◆ **Your objective**
Please repeat the line that has "reaction Al(Me-amd)(C2H5)2* →" and all lines after it, exactly as they appear, through the end of the entries.

◆ **Supplied information**
First-principles data

dissociation of adsorbed CH3CHO into adsorbed CH3CO and H on Ru(10-15) by rev-vdW-DF2 (remark: this method missed its lab check) → energy barrier for the surface reaction from the adsorbed initial state 0.15 eV, transition-state level on the energy profile, with the gas-phase reactant as zero -1.62 eV
oxidation of the Si–Si bond in the silicon cluster model SiH2(OH)–SiH(SiH3)2 by aqueous peracetic acid, 3 further explicit waters, etchant at 1 mol/L, an alternative to the lowest path found, multistep oxidation by ωB97M-V/SMD//B3LYP-D4 (remark: this method missed its lab check) → largest free energy barrier at 25 °C measured from the reactants or any preceding minimum 82.7 kJ/mol
a-SiO2 surface, OH coverage 4.1 nm⁻², etch step (*O)3Si(OH) + HF(g) + NH3(g) → (*O)3SiF + H2O(g) + NH3(g) (HF replacing OH, with NH3 as the proton's relay), at a site where one Si atom starts bonded to O at 1.59, O at 1.61, O at 1.64, O at 1.65 Å, 1.45 nm² cell by r²SCAN+rVV10 (remark: one patch of a glass that a learned potential made; one site of one small amorphous model; the surface is metastable, as it has a lower form) → zero-point contribution to E_coads of both molecules before reaction 0.17 eV, zero-point energy correction to the reaction energy, from separated reactants to separated products 0.00 eV
face-centered cubic aluminum, migration of the Ag_Al–V_Al pair, path: the lowest for long-range travel by RPBE → migration barrier 0.60 eV
a-HfO2, reaction Hf-O + CH3OH → Hf-OCH3 + H-O of one molecule with one Hf-O bond, at one 2.2 Å bond picked as typical, with the attacked Hf bonded to 8 O, and the leaving O to 3 Hf at angles of 103° and 144° to the bond by r²SCAN+rVV10 (remark: this method missed its lab check on reaction energies; a learned potential made the glass; other bonds change too; the search is unsure in glasses with a metal; the attacked bond doesn't fully break) → ΔG_rxn (25 °C, each gas at 1 bar) 3.87 eV, ΔG_rxn (400 °C, each gas at 1 bar) 4.65 eV, ΔG_rxn (900 °C, each gas at 1 bar) 5.66 eV
zircon-type hafnium silicate, complex of P at the Si position and a H interstitial defect, in its lowest form at each charge by HSE06 (remark: the pair may not be bound; not checked against measurements) → Ω_rel for q = +2 with E_F at the valence-band maximum 1.2 Å³, V_rel (q = +2, E_F = CBM) 9.1 Å³, rate of change of the formation energy with equibiaxial tensile strain in (001), charge +2, Fermi level at the top of the valence band -57 meV/%, rate of change of the formation energy with uniaxial-stress tensile strain along [100], q = +2, Fermi energy at the valence band edge, lowest value over orientations -59 meV/%, strain coefficient of the formation energy (tension positive) for uniaxial loading along [100] with free lateral relaxation, most positive over orientations, charge +2, Fermi level at E_V 5 meV/%
amorphous InGaZnO4 of low density (5.53 g/cm³), O atom (bonded to 2 In and 1 Zn; 3.08 Å from the defect) at an O vacancy holding one H (charge +1; as H on metal; the missing O was bonded to 3 In and 1 Ga; nearest metals Ga at 1.9 Å, In at 2.2 Å, In at 2.4 Å, In at 2.6 Å and Zn at 3.3 Å) by LAK on r²SCAN geometries (remark: such values missed their lab check; a learned potential made the glass; includes a lasting rearrangement of the glass) → ¹⁷O quadrupole coupling C_Q (eQV_zz/h) 3.90 MHz
SrNi2Sb2 [I4/mmm], r2SCAN structure by r²SCAN + Boltzmann transport with a constant mean free path (remark: this method missed its lab check) → normal Hall coefficient at 295 K (low field along a, negative for n-type conduction) 2.16 ×10⁻¹⁰ m³/C, R_H (ordinary, B → 0, B ∥ c, T = 295 K, negative if electron-like) -0.241 ×10⁻¹⁰ m³/C, direction-averaged ordinary low-field Hall coefficient R_H at 295 K (negative for electrons) 1.36 ×10⁻¹⁰ m³/C
Hf–Ir pair (neutral atoms, isolated), lowest electronic state found, relative to the separate atoms by scalar-relativistic Hartree-Fock (remark: not checked against measurements) → potential energy of interaction with the atoms 0.45 Å apart 7335.9 eV, potential energy of interaction with the atoms 0.5 Å apart 5153.4 eV, potential energy of interaction with the atoms 0.6 Å apart 2601.0 eV, potential energy of interaction with the atoms 0.7 Å apart 1405.4 eV, potential energy of interaction with the atoms 0.8 Å apart 795.0 eV, potential energy of interaction with the atoms 0.9 Å apart 461.8 eV
monoclinic P21/c ZrO2 with 3.12% cation-site Mg doping and 1.56% of O sites vacant for charge compensation, clamped to the polar phase's (111) plane at +2% biaxial strain, in its own lowest orientation, one quasi-random Zr31MgO63 cell by r²SCAN (remark: not checked against measurements) → smallest of the three pseudocubic lattice parameters 4.990 Å, median of the three pseudocubic lattice parameters 5.156 Å, maximum pseudocubic lattice parameter 5.340 Å
m-phase HfO2 (P21/c) containing aluminum at 3.12% and vanadium at 3.12% of all cations, stress-free, one quasi-random Hf30AlVO64 cell by HSE06 (remark: not checked against measurements) → smallest of the three pseudocubic lattice parameters 5.112 Å, median of the three pseudocubic lattice parameters 5.127 Å, maximum pseudocubic lattice parameter 5.318 Å
amorphous indium gallium zinc oxide with an atomic ratio of In:Ga:Zn = 2:1:1, O atom (bonded to 3 In and 1 Zn; 3.44 Å from the defect) at an O vacancy (charge 0; the missing O was bonded to 2 In, 1 Ga and 1 Zn; nearest metals Zn at 1.4 Å, In at 2.3 Å, In at 2.4 Å, Ga at 2.4 Å and Zn at 3.5 Å) by r²SCAN (remark: such values missed their lab check; a learned potential made the glass; it may ionize in a larger cell) → ¹⁷O quadrupole coupling C_Q (eQV_zz/h) 2.19 MHz, electric-field-gradient (EFG) asymmetry η 0.18
aqueous complexation reaction Co(C2H3O2)(H2O)5⁺ + C2H3O2⁻ = Co(C2H3O2)2(H2O)4⁰ + H2O, ligand, in any protonation state: acetate by ωB97M-V/C-PCM//B3LYP-D4 with no outer waters (remark: the same calculation in ωB97M-V/SMD missed its lab check) → log10 of the complex formation constant at 25 °C 9.0
zincblende SiGe, N at the Si position, an ordered alloy, charge 0, spin 1/2, about Td symmetry by PBEsol on HSE06 geometries → sum of Ge atomic spin populations 0.55 electrons, sum of N atomic spin populations 0.09 electrons, sum of Si atomic spin populations 0.36 electrons
HZO (HfZrO4) [Pc, No. 7], Hf vacancy, polar orthorhombic phase, Hf and Zr in alternate (001) planes, charge -2, atom: Hf with 6 O at 2.01 to 2.22 Å, 3.9 Å from the defect by HSE06 ΔSCF on r²SCAN geometries (remark: such values missed their lab check, which had only other elements; the frozen core may make Hf's shifts 10 to 20% too large) → binding-energy shift of the Hf 4f photoemission peak from its position in the defect-free material -0.12 eV
rhodium aluminide (RhAl) [Pm-3m, No. 221], N interstitial defect by RPBE + defect scattering theory (remark: not checked against measurements; another form has nearly the same energy) → Δρ_0/c in the dilute limit 35.4 μΩ cm per at.%
the gas-phase reaction AgCl(NMe3) → AgCl + NMe3 by ωB97M-V//PBE0-D3(BJ) (remark: not checked against measurements) → bond-breaking enthalpy at 298 K 123.1 kJ/mol, reaction Gibbs energy, Δ_rG, at T = 298 K and p = 1 bar 78 kJ/mol, reaction Gibbs energy, Δ_rG, at T = 500 K and p = 1 bar 46 kJ/mol, reaction Gibbs energy, Δ_rG, at T = 700 K and p = 1 bar 14 kJ/mol
clean Ge0.875Sn0.125(001)-(2×1), coherently strained to the Ge lattice constant (−1.9%), reaction GeH4(g) → GeH3* + H* (dissociative adsorption) at the two atoms of one dimer (bare Ge and bare Ge), 2.56 nm² cell by r²SCAN+rVV10 (remark: this method missed its lab check on barriers; one random arrangement of the alloy) → activation energy from the adsorbed state 0.61 eV, E_TS − E(separated reactants) 0.23 eV, reverse barrier 1.87 eV, overall energy barrier (largest rise from any state to a later one) 0.61 eV
surface-bound (CH3)3CN on silicon-terminated Mo5Si3(110) by optB88-vdW//rev-vdW-DF2 (remark: the same calculation in rev-vdW-DF2 missed its lab check) → formation energy relative to CH4(g), NH3(g) and H2(g) 1.35 eV
third intermediate in the aqueous cleavage of the Y-O bond of Y(OH)F(H2O)-OY(OH)2(H2O) (a cluster model of Y2O3) by H3PO4, 3 further explicit waters, etchant at 1 mol/L, a path on which the metal first binds the new group; at this point: with the bond whole and a new group other than water on the metal by B3LYP-D4/C-PCM → length of the Y–O bond to the leaving group 2.564 Å
β-Ga2O3 [C2/m], Zr on Ga's site, octahedral Ga site, charge +1, no free-carrier scattering, averaged over directions by PBEsol (partly with r²SCAN force constants) + T-matrix and Boltzmann transport (remark: the same calculation in r2SCAN missed its lab check on dopants that give free carriers; the defect's scattering is probably a little low) → κ_lat(300 K) at a defect concentration of 1×10¹⁷ cm⁻³ 17.0 W/m-K, phonon heat conductivity for 1 × 10¹⁸ defects per cubic centimetre at room temperature 16.9 W/m-K, lattice thermal conductivity at room temperature for a defect concentration of 1 × 10¹⁹ cm⁻³ 16.6 W/m-K, lattice contribution to the thermal conductivity at room temperature with 1 × 10²⁰ defects per cm³ 14.5 W/m-K, κ_L at room temperature with 1 × 10²¹ defects/cm³ 9.21 W/m-K
Cu [Fm-3m], Ru-N pair (Ru on Cu's site and interstitial N), 108-site supercell by PBEsol on rescaled r²SCAN geometries (remark: not checked against measurements) → binding energy (most stable structure identified, positive for attraction and negative for repulsion) 0.640 eV
initially adsorbate-free W(110) slab with H added at an areal density of 14.2 nm⁻², recoil ejection of W from the surface, kick along the outward normal to the W atom, which has 10 W-W and 3 W-H bonds to the surface and lies 1.10 Å below the highest atom, 0.85 nm² cell at 0 K by r²SCAN molecular dynamics (remark: not checked against measurements; the free atom's calculated spin isn't the real one's) → estimated outward translational energy of the desorbed W atom after a recoil of 11.39 eV 0.25 eV, estimated outward translational energy of the desorbed W atom after a recoil of 14.3 eV 3.59 eV
hydroxylated tetragonal SrTiO3(001), SrO-ended, with 3.3 OH that bridge two Sr and 3.3 lattice OH per nm², etch step *Sr + *OH + HBr(g) → *Sr-Br + H2O(g) (HBr turning OH into H2O, with its Br going to Sr), 1.21 nm² cell by RPBE//r²SCAN+rVV10 (remark: not checked against measurements; no saddle was found; the surface is metastable, as it has a lower form) → overall activation energy with desorption included, taken as the largest climb from any state to a later one 0.29 eV
diamond cubic Si [Fd-3m], Zn on Si's site next to interstitial Fe, charge 0, spin 2, about Cs symmetry, nucleus: Si with 3 Si at 2.35 to 2.39 Å, 1 Zn at 2.47 Å and 1 Fe at 2.56 Å, 2.56 Å from the atom with the most spin, mean of 2 alike by HSE06 (remark: the isotropic part lacks core polarization) → smallest-magnitude principal value of the ²⁹Si hyperfine tensor -11.5 MHz, ²⁹Si hyperfine parameter A_2 (principal values ordered by magnitude) -12.0 MHz, silicon-29 hyperfine interaction along the principal axis of strongest coupling -23.4 MHz
bare Co(0001), ordered monolayer of the thiol C11H24OS (R-SH → RS* + ½ H2, R = 11-hydroxyundecyl), 5.44 molecules per nm², 2 per cell by optB88-vdW on rev-vdW-DF2 geometries (remark: not checked against measurements) → per-molecule reaction energy ΔE_r (from the uncoated surface and gaseous reactant, ΔE_r < 0 favorable) -3.01 eV
tantalum (Ta) [Im-3m, No. 229], C–vacancy complex, C next to 6 Ta, including the vacancy's formation, C taken from diamond by RPBE on rescaled r²SCAN geometries (remark: not checked against measurements) → dissolution energy neglecting zero-point vibrations 1.39 eV
gaseous SnBrI, name: bromoiodotin by r²SCAN-D4//ωB97X-D3(BJ) (remark: not checked against measurements; probably a little low, as the bonds to iodine come out too short) → vertical first electron affinity 1.59 eV, vertical detachment energy of the anion 1.88 eV
SrTiO3 (perovskite, 4 f.u. cell, 1 Zr in place of Ti), (001) film clamped to the lattice of LaNiO3, space group P4, pseudocubic axes a ≤ b, single domain at 0 K and fixed strain by r²SCAN+rVV10 with PBEsol's Born charges and ε∞ (remark: this method missed its lab check; for one orientation of the dopants; the cell is polar, so this may be a frozen ferroelectric's response; r2SCAN+rVV10 missed a lab check of how strain shifts anatase's soft mode; omits the quantum motion that keeps real SrTiO3 non-polar) → P_ind normal to the film (E = 1 MV/cm, softer sense) 3.79 μC cm⁻², stored energy density at an out-of-plane field of 1 MV/cm in the softer direction 1.91 J/cm³
the reaction MoO2Cl2* + SiCl3* → MoO2Cl* + SiCl4* on Si-terminated tetragonal MoSi2(112) by harmonic transition-state theory on optB88-vdW//rev-vdW-DF2 (remark: the same calculation in rev-vdW-DF2 missed its lab check on barriers; further bonds break past the saddle) → log10(k_f/s⁻¹) at 200 °C, per site at unit coverages -4.9, log10(k_f/s⁻¹) at 300 °C, per site at unit coverages -1.9, log10(k_f/s⁻¹) at 400 °C, per site at unit coverages 0.2
reaction Al(Me-amd)(C2H5)2* → Al(C2H5)2* + Me-amd* on Al-terminated RuAl(100), Me-amd: N,N'-dimethylacetamidinate by harmonic transition-state theory on rev-vdW-DF2 (remark: this method missed its lab check on barriers) → log10 k_f(200 °C) in s⁻¹ 6.7, log10 k_f(300 °C) in s⁻¹ 7.9, log10 k_f(400 °C) in s⁻¹ 8.7, log10 of the reverse rate constant in s⁻¹ at 300 °C, per site at unit coverages 7.3, log10 of the reaction probability per gas-surface collision at 300 °C 0.0
an isolated pair of neutral Si and Ni atoms, lowest electronic state found, relative to the separate atoms by scalar-relativistic MP2 (remark: not checked against measurements; far from CCSD(T), as second order isn't enough) → potential energy of interaction with the atoms 1.3 Å apart 8.308 eV, potential energy of interaction with the atoms 1.4 Å apart 2.675 eV, potential energy of interaction with the atoms 1.5 Å apart -1.129 eV, potential energy of interaction with the atoms 1.6 Å apart -3.671 eV, potential energy of interaction with the atoms 1.8 Å apart -6.276 eV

◆ **Result of this exercise**
reaction Al(Me-amd)(C2H5)2* → Al(C2H5)2* + Me-amd* on Al-terminated RuAl(100), Me-amd: N,N'-dimethylacetamidinate by harmonic transition-state theory on rev-vdW-DF2 (remark: this method missed its lab check on barriers) → log10 k_f(200 °C) in s⁻¹ 6.7, log10 k_f(300 °C) in s⁻¹ 7.9, log10 k_f(400 °C) in s⁻¹ 8.7, log10 of the reverse rate constant in s⁻¹ at 300 °C, per site at unit coverages 7.3, log10 of the reaction probability per gas-surface collision at 300 °C 0.0
an isolated pair of neutral Si and Ni atoms, lowest electronic state found, relative to the separate atoms by scalar-relativistic MP2 (remark: not checked against measurements; far from CCSD(T), as second order isn't enough) → potential energy of interaction with the atoms 1.3 Å apart 8.308 eV, potential energy of interaction with the atoms 1.4 Å apart 2.675 eV, potential energy of interaction with the atoms 1.5 Å apart -1.129 eV, potential energy of interaction with the atoms 1.6 Å apart -3.671 eV, potential energy of interaction with the atoms 1.8 Å apart -6.276 eV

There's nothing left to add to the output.